Task directions ::
Going down the listing below, print exactly each line from the one with "Nd 8.641 9.849 22.379" up to and including the one with "Pt 3.416 10.412 30.61", and skip the rest.
————————
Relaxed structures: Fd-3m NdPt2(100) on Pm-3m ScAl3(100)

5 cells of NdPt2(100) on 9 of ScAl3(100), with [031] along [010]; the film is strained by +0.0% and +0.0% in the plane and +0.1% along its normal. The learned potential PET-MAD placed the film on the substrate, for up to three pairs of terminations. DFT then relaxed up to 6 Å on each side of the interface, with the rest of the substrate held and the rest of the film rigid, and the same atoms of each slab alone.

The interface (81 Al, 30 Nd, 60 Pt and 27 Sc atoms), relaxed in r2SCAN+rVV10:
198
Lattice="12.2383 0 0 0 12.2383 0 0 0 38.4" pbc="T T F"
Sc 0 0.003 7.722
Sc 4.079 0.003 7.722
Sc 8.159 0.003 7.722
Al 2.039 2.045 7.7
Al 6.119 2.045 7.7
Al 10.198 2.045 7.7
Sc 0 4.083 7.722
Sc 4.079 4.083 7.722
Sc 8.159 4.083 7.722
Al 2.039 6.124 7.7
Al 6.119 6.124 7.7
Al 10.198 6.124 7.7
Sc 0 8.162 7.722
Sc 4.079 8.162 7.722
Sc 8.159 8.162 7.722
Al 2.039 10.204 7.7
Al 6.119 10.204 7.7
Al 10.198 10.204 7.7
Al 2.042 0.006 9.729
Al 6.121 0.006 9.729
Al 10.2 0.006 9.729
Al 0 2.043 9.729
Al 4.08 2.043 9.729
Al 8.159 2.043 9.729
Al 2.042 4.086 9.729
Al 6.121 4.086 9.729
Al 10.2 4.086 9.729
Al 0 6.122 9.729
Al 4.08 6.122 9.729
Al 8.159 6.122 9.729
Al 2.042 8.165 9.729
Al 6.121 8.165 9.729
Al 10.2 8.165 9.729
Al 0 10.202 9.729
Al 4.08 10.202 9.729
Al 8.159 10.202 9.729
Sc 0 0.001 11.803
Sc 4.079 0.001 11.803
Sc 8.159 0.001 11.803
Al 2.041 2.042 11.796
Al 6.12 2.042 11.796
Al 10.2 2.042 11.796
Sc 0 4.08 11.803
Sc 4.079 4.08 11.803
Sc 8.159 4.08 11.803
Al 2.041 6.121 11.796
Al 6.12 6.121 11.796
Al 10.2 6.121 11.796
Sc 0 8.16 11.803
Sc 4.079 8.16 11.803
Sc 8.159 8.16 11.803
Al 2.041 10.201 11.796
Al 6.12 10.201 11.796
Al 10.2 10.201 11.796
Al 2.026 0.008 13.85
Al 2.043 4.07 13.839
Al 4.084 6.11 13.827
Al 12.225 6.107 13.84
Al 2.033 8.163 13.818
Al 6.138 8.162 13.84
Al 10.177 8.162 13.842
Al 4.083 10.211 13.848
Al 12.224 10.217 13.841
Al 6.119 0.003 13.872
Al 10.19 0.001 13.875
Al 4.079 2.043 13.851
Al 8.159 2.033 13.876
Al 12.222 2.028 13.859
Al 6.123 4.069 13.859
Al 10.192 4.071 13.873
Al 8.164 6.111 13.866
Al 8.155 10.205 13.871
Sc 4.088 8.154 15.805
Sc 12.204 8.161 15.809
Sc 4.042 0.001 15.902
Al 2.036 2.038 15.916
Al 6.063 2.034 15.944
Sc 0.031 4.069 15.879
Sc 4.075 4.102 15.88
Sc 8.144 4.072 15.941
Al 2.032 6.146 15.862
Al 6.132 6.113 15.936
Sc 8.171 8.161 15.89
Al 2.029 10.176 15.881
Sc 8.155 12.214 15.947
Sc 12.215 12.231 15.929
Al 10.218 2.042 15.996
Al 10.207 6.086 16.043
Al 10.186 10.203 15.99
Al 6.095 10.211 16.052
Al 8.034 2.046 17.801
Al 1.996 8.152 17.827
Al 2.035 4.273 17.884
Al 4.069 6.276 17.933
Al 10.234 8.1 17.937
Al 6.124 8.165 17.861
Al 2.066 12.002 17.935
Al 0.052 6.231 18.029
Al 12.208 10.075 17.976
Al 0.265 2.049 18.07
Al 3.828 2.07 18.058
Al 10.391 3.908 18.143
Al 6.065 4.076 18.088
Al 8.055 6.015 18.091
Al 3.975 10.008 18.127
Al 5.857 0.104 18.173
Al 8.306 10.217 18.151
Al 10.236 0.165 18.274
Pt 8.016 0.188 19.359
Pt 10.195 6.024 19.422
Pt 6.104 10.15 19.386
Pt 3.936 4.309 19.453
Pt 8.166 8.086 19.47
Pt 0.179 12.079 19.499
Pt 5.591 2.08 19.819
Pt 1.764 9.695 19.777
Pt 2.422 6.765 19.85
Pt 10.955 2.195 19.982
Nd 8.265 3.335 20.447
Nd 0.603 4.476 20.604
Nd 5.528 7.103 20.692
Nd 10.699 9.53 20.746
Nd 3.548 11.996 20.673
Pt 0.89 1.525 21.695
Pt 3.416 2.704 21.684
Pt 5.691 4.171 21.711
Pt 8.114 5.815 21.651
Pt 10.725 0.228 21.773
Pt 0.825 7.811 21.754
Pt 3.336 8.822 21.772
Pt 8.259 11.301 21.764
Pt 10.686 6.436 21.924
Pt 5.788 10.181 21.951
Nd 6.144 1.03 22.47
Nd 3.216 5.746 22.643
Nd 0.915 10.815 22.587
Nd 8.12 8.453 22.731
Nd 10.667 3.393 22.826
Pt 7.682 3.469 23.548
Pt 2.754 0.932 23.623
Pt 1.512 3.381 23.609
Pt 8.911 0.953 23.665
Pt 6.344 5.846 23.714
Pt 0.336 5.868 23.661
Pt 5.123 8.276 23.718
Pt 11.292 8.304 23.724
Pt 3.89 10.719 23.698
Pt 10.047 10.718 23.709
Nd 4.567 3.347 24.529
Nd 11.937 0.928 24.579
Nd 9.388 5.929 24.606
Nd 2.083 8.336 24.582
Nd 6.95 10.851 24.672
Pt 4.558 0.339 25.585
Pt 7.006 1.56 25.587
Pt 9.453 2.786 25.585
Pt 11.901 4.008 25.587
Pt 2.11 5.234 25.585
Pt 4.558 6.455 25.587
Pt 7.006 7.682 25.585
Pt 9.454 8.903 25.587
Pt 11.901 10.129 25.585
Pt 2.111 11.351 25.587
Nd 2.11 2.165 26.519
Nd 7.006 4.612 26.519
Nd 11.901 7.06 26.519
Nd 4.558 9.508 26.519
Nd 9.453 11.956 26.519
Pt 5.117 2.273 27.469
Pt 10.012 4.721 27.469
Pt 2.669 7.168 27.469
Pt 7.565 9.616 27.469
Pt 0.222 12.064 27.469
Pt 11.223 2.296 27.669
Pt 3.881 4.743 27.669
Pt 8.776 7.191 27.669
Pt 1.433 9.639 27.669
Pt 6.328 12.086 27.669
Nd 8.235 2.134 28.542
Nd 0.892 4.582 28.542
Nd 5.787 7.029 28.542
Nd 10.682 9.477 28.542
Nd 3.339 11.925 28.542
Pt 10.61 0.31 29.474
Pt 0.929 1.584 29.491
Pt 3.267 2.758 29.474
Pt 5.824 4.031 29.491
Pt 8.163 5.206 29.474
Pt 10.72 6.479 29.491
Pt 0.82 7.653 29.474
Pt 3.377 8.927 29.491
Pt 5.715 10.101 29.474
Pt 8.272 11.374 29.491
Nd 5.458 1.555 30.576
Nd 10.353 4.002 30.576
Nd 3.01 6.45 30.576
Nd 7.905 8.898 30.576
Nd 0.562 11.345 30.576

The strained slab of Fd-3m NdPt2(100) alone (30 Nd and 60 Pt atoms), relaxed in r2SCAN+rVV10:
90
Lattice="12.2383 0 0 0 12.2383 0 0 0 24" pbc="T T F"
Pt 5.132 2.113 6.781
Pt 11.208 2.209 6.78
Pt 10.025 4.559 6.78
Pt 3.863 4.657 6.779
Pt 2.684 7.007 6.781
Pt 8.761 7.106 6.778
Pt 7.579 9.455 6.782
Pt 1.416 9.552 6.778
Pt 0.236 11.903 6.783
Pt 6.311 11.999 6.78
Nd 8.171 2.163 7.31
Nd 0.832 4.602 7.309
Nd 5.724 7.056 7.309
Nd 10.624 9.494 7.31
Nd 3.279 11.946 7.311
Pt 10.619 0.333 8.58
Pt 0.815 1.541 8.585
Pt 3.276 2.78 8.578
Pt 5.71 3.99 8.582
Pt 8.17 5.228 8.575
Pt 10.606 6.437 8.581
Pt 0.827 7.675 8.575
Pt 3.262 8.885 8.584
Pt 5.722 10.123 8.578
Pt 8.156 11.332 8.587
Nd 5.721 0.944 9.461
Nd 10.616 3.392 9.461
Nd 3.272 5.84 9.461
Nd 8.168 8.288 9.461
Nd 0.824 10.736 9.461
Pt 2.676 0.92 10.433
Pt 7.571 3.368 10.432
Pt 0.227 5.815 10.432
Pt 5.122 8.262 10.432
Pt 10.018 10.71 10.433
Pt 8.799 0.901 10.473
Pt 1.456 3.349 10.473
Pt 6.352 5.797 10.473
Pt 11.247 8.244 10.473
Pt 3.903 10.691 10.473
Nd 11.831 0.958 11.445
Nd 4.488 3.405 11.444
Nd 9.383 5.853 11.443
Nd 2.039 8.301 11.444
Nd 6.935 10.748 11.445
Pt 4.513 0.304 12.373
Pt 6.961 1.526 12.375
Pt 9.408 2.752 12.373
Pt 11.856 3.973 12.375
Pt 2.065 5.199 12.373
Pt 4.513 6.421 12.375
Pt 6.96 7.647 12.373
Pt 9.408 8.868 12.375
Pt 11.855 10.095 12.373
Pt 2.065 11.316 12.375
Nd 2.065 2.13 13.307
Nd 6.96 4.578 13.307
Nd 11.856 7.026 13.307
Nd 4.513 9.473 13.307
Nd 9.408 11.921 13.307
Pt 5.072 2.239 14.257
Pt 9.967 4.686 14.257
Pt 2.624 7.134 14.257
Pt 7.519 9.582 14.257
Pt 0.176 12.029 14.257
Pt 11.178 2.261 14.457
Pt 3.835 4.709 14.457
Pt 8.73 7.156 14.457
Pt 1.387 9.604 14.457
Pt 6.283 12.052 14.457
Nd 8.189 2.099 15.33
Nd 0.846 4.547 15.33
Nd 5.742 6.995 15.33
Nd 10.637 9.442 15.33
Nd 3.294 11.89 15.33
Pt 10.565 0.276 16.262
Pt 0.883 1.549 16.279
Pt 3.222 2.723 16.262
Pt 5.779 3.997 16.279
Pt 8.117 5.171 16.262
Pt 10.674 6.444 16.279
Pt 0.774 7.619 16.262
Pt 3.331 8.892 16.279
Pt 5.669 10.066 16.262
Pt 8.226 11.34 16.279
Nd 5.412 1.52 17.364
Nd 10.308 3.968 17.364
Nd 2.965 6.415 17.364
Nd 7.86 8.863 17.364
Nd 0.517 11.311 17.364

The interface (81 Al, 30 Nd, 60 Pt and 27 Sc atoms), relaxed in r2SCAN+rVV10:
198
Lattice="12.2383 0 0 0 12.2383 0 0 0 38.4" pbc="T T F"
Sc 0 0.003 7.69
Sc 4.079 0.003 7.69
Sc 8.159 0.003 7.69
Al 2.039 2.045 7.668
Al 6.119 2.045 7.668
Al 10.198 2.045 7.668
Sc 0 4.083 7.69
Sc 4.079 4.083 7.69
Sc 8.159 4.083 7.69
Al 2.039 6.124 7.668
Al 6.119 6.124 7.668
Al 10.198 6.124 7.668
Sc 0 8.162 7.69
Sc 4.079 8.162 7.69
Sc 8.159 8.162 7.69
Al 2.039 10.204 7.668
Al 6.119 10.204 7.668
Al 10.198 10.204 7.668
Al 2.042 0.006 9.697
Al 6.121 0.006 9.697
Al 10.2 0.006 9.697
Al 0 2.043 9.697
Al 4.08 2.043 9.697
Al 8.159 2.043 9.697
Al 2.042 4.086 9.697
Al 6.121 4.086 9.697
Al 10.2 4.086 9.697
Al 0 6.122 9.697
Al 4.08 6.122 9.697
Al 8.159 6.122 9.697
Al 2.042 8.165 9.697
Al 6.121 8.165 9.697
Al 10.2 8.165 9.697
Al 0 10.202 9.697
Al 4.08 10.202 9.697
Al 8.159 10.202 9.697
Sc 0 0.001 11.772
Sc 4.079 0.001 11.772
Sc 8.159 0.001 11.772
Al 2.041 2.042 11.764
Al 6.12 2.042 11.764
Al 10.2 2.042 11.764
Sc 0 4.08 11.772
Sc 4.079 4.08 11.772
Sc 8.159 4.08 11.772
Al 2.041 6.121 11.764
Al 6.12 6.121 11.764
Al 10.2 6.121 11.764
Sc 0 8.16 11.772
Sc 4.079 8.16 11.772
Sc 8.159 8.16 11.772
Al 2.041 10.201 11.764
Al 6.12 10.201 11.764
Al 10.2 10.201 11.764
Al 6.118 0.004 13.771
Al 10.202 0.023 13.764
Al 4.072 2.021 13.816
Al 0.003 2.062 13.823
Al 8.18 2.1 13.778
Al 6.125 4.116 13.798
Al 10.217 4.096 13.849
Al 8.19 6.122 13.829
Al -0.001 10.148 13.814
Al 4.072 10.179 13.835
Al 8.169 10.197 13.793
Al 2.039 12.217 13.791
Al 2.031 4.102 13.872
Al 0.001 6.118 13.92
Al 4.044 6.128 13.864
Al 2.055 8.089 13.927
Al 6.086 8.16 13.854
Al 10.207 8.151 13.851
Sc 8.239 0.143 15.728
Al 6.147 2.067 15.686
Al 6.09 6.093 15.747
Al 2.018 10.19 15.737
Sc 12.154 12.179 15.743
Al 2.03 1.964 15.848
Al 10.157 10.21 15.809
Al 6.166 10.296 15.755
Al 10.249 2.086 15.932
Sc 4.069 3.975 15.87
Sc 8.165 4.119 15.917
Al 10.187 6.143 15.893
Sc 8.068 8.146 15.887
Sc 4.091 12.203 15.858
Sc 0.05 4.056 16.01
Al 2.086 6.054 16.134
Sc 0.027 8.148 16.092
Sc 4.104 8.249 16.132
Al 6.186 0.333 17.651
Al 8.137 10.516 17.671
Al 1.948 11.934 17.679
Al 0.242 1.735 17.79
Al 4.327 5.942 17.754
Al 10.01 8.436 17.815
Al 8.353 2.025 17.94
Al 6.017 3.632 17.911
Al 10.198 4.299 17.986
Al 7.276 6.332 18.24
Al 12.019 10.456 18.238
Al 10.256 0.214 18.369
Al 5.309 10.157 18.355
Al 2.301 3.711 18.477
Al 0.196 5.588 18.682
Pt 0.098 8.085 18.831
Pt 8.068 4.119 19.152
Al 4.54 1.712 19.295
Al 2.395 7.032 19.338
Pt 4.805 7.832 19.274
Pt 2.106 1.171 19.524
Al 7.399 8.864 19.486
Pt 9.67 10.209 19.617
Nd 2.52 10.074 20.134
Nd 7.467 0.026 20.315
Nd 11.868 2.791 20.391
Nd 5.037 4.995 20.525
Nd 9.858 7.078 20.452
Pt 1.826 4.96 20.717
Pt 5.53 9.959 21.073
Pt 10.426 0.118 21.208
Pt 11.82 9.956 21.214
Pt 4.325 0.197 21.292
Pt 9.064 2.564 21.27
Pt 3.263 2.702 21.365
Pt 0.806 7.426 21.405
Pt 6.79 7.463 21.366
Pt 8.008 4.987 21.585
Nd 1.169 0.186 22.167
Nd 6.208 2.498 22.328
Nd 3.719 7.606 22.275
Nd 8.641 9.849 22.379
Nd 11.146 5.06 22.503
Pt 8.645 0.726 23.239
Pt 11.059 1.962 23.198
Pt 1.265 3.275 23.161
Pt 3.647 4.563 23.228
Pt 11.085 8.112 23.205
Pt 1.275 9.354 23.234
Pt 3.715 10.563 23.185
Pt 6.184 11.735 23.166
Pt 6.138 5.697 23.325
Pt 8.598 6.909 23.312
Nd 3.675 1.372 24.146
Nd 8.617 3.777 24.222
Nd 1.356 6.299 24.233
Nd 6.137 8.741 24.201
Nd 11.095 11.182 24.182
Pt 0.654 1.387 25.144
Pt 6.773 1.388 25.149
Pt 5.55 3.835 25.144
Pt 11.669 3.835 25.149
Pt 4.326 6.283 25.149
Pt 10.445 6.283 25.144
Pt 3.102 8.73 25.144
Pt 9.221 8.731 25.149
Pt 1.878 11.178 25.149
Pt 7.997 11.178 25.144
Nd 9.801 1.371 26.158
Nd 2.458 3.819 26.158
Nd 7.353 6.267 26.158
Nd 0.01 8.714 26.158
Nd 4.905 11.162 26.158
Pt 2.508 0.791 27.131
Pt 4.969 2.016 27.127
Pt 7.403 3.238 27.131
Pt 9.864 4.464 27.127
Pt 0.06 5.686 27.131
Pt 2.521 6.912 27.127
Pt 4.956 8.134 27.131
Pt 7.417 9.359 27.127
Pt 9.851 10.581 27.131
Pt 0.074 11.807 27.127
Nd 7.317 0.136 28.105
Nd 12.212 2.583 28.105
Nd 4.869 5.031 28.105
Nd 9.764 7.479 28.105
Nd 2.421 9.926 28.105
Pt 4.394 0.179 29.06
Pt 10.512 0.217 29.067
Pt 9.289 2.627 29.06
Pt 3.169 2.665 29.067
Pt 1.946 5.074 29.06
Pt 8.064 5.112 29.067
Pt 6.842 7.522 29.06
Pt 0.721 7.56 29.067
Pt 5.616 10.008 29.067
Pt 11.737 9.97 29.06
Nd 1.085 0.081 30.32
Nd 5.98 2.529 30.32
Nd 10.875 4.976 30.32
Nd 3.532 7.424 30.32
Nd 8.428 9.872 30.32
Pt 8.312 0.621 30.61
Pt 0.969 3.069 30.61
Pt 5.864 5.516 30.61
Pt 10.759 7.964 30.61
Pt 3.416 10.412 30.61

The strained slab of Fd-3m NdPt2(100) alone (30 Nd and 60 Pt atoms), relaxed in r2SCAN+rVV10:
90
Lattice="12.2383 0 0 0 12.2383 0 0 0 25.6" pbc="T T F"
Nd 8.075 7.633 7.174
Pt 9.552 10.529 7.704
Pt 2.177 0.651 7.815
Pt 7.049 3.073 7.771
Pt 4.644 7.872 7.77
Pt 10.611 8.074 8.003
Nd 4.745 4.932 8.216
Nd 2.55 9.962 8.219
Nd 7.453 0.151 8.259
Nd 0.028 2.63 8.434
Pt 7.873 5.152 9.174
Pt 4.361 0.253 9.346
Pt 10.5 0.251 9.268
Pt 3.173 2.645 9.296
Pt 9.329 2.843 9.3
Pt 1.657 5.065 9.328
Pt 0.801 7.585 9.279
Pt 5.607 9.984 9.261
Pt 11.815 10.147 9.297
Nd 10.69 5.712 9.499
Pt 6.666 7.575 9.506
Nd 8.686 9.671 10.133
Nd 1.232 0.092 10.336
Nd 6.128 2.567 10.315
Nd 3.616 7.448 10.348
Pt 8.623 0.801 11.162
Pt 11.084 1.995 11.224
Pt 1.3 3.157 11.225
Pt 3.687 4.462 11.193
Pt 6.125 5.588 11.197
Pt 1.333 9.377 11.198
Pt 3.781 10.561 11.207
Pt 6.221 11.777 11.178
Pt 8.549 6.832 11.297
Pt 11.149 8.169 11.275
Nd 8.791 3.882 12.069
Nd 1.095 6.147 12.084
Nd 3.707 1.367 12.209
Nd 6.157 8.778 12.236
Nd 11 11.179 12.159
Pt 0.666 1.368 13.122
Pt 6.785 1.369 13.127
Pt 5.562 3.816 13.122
————————
Written solution ::
Nd 8.641 9.849 22.379
Nd 11.146 5.06 22.503
Pt 8.645 0.726 23.239
Pt 11.059 1.962 23.198
Pt 1.265 3.275 23.161
Pt 3.647 4.563 23.228
Pt 11.085 8.112 23.205
Pt 1.275 9.354 23.234
Pt 3.715 10.563 23.185
Pt 6.184 11.735 23.166
Pt 6.138 5.697 23.325
Pt 8.598 6.909 23.312
Nd 3.675 1.372 24.146
Nd 8.617 3.777 24.222
Nd 1.356 6.299 24.233
Nd 6.137 8.741 24.201
Nd 11.095 11.182 24.182
Pt 0.654 1.387 25.144
Pt 6.773 1.388 25.149
Pt 5.55 3.835 25.144
Pt 11.669 3.835 25.149
Pt 4.326 6.283 25.149
Pt 10.445 6.283 25.144
Pt 3.102 8.73 25.144
Pt 9.221 8.731 25.149
Pt 1.878 11.178 25.149
Pt 7.997 11.178 25.144
Nd 9.801 1.371 26.158
Nd 2.458 3.819 26.158
Nd 7.353 6.267 26.158
Nd 0.01 8.714 26.158
Nd 4.905 11.162 26.158
Pt 2.508 0.791 27.131
Pt 4.969 2.016 27.127
Pt 7.403 3.238 27.131
Pt 9.864 4.464 27.127
Pt 0.06 5.686 27.131
Pt 2.521 6.912 27.127
Pt 4.956 8.134 27.131
Pt 7.417 9.359 27.127
Pt 9.851 10.581 27.131
Pt 0.074 11.807 27.127
Nd 7.317 0.136 28.105
Nd 12.212 2.583 28.105
Nd 4.869 5.031 28.105
Nd 9.764 7.479 28.105
Nd 2.421 9.926 28.105
Pt 4.394 0.179 29.06
Pt 10.512 0.217 29.067
Pt 9.289 2.627 29.06
Pt 3.169 2.665 29.067
Pt 1.946 5.074 29.06
Pt 8.064 5.112 29.067
Pt 6.842 7.522 29.06
Pt 0.721 7.56 29.067
Pt 5.616 10.008 29.067
Pt 11.737 9.97 29.06
Nd 1.085 0.081 30.32
Nd 5.98 2.529 30.32
Nd 10.875 4.976 30.32
Nd 3.532 7.424 30.32
Nd 8.428 9.872 30.32
Pt 8.312 0.621 30.61
Pt 0.969 3.069 30.61
Pt 5.864 5.516 30.61
Pt 10.759 7.964 30.61
Pt 3.416 10.412 30.61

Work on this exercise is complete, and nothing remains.